# Exercise instructions
In the listing below, find the line containing "Within ML-r2SCAN, Mg6CuGa" and the line containing "Within ML-r2SCAN, BaPdSrCe2". Repeat exactly those two lines and every line between them.

# Data
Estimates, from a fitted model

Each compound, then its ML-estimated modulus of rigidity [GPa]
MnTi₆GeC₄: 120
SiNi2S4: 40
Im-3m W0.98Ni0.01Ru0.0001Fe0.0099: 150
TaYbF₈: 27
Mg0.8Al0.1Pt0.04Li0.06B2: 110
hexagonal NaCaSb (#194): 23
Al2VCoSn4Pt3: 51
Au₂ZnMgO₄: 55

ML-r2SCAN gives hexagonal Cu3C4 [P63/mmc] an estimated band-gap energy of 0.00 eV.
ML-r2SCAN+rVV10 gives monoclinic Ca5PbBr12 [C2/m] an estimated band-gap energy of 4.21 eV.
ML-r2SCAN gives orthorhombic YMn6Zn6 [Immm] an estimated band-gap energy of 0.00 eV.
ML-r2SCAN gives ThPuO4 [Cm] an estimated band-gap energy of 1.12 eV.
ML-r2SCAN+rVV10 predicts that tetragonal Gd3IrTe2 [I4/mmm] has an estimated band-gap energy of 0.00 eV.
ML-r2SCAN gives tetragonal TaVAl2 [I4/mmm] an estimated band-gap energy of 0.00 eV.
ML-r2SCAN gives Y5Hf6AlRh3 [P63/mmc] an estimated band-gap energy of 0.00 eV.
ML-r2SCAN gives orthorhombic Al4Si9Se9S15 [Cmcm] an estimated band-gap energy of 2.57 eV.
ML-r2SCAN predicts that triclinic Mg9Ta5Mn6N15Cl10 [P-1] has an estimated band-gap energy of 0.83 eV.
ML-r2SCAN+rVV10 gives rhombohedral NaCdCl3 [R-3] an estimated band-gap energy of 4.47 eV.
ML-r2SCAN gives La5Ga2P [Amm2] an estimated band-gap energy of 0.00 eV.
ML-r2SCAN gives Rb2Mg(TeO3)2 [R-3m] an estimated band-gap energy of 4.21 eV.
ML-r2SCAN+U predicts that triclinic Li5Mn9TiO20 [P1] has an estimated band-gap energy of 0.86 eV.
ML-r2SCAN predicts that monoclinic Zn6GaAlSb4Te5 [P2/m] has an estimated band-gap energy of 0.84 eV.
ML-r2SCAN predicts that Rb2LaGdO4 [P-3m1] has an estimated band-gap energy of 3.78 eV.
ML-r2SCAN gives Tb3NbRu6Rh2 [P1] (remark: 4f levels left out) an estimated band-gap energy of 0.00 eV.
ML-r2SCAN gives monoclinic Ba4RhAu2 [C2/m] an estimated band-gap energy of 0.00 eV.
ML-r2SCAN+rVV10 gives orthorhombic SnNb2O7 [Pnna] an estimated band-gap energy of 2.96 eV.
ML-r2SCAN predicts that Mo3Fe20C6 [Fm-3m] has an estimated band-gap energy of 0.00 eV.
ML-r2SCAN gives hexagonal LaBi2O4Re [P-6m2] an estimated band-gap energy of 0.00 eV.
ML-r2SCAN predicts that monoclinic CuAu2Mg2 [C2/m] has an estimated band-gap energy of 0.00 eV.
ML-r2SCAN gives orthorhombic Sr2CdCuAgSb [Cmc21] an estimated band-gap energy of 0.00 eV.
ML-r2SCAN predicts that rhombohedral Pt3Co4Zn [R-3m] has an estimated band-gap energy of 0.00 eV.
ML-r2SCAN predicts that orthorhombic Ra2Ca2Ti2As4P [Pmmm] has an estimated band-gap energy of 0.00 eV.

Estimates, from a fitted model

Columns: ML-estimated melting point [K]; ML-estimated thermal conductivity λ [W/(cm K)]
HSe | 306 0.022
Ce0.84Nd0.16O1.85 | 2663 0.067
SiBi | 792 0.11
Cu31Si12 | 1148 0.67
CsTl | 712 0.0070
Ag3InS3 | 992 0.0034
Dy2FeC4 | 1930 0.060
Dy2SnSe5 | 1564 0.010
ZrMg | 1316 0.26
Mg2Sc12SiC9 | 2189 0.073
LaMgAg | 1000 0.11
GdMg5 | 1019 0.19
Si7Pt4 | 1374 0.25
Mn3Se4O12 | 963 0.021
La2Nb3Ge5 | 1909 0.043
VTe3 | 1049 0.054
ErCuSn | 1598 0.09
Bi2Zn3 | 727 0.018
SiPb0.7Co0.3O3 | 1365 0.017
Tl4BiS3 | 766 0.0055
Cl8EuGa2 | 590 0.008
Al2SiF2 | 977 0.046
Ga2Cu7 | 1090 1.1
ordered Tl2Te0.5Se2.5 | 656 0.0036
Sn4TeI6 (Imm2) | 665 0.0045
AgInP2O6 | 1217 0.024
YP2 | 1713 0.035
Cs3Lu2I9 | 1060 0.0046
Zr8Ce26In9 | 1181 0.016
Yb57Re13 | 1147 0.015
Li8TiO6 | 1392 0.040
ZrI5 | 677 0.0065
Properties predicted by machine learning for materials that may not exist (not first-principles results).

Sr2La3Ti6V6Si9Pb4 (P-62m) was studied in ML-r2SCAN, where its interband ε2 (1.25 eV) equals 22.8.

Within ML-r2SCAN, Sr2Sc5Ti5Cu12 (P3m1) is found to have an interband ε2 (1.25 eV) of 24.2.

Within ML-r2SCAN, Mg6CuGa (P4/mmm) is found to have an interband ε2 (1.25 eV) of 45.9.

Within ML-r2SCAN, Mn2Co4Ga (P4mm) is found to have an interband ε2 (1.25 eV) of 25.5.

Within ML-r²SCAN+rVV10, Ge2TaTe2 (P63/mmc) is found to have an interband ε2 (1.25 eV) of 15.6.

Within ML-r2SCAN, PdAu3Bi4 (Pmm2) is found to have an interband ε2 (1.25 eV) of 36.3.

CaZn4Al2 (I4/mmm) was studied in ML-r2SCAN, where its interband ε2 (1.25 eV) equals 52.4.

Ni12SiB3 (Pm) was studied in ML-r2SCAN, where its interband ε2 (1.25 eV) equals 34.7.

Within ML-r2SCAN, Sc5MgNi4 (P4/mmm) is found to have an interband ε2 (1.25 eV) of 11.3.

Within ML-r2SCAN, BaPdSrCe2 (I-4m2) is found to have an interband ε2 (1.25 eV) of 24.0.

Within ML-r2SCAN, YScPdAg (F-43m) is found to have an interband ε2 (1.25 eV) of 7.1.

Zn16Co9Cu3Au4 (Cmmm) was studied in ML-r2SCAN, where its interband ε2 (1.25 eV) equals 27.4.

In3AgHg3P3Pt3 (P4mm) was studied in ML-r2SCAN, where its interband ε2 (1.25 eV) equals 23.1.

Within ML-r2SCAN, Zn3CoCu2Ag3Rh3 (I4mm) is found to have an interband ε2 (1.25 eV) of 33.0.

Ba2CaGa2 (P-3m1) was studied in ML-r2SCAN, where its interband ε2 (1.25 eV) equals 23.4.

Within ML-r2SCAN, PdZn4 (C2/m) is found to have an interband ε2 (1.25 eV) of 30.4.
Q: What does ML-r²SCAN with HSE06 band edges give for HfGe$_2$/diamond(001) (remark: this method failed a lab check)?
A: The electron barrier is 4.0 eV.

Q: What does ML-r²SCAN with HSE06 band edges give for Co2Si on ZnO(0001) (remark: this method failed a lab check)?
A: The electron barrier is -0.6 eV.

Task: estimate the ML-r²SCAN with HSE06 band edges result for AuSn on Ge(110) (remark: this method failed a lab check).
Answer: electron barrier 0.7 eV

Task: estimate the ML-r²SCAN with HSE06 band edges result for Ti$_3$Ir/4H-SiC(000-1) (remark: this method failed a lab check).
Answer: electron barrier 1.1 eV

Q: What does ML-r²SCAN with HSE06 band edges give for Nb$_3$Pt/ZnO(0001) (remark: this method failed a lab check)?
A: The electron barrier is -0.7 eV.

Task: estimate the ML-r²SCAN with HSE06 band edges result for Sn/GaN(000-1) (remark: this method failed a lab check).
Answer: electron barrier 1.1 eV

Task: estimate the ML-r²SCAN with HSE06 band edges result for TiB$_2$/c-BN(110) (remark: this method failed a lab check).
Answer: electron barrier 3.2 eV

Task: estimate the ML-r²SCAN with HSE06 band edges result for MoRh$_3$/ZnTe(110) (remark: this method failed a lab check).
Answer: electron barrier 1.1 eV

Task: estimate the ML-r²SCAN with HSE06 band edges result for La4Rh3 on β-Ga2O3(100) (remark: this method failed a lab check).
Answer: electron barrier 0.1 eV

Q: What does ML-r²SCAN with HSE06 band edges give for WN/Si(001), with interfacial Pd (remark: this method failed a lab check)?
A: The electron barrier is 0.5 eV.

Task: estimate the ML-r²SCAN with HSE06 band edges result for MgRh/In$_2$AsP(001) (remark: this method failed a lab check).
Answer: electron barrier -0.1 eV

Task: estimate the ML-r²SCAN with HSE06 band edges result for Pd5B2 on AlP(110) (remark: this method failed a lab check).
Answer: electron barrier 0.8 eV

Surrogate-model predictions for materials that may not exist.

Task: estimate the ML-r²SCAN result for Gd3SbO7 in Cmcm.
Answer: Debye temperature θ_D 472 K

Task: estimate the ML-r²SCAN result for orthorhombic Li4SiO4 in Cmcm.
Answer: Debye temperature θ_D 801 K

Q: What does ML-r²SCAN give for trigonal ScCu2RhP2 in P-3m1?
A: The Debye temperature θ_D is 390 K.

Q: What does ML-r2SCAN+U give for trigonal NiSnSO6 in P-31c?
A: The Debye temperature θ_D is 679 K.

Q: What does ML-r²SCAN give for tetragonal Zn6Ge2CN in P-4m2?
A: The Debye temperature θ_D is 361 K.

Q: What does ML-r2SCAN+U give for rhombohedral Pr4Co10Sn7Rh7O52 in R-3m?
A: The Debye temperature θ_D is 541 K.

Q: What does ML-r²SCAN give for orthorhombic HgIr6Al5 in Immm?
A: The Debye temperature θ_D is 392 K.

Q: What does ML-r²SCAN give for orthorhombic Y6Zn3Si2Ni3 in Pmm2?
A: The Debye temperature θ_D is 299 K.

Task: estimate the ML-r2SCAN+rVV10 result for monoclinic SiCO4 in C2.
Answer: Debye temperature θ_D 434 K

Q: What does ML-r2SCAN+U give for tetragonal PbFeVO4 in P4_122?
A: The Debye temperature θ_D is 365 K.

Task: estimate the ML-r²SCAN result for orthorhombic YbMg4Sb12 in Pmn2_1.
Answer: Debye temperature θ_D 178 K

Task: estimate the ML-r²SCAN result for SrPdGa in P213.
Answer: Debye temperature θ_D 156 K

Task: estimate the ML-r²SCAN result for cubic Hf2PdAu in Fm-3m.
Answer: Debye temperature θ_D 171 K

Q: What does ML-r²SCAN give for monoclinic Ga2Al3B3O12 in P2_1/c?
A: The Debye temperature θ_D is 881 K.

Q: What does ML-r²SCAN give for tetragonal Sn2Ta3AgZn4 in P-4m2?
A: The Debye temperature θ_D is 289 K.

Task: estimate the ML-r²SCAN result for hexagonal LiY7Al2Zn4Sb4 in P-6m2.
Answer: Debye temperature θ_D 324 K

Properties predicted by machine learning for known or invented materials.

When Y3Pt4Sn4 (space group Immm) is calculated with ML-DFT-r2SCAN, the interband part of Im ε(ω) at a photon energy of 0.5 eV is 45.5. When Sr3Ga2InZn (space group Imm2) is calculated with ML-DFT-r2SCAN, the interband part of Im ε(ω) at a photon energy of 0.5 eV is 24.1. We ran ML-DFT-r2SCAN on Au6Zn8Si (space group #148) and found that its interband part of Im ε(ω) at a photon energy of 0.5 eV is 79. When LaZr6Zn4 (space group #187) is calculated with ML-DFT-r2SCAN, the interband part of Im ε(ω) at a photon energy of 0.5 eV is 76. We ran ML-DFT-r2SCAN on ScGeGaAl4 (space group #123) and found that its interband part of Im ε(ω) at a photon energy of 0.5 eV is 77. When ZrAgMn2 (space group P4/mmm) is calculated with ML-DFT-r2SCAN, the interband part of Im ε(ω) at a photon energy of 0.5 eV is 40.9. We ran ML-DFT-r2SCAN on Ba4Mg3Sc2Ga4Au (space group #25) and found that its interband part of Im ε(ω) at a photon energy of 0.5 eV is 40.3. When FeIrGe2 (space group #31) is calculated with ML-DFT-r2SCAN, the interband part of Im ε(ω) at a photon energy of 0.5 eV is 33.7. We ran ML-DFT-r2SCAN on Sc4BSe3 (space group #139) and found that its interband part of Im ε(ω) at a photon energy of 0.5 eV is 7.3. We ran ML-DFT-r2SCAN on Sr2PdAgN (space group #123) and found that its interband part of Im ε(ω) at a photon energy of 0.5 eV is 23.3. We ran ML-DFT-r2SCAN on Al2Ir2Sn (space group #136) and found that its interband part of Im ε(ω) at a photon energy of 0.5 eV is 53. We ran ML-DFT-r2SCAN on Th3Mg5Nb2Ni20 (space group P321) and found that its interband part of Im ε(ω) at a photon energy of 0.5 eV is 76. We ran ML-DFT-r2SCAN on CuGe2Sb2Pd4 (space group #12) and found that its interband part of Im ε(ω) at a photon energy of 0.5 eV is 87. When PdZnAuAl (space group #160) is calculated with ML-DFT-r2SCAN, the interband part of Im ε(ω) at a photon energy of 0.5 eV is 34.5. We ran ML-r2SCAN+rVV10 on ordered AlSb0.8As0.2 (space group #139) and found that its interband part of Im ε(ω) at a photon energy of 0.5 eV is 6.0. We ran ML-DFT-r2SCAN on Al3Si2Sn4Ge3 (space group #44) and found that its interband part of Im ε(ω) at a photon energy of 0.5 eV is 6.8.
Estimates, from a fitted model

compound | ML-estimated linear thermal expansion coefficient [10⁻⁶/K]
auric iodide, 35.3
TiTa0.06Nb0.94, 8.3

# Solution to the exercise
Within ML-r2SCAN, Mg6CuGa (P4/mmm) is found to have an interband ε2 (1.25 eV) of 45.9.

Within ML-r2SCAN, Mn2Co4Ga (P4mm) is found to have an interband ε2 (1.25 eV) of 25.5.

Within ML-r²SCAN+rVV10, Ge2TaTe2 (P63/mmc) is found to have an interband ε2 (1.25 eV) of 15.6.

Within ML-r2SCAN, PdAu3Bi4 (Pmm2) is found to have an interband ε2 (1.25 eV) of 36.3.

CaZn4Al2 (I4/mmm) was studied in ML-r2SCAN, where its interband ε2 (1.25 eV) equals 52.4.

Ni12SiB3 (Pm) was studied in ML-r2SCAN, where its interband ε2 (1.25 eV) equals 34.7.

Within ML-r2SCAN, Sc5MgNi4 (P4/mmm) is found to have an interband ε2 (1.25 eV) of 11.3.

Within ML-r2SCAN, BaPdSrCe2 (I-4m2) is found to have an interband ε2 (1.25 eV) of 24.0.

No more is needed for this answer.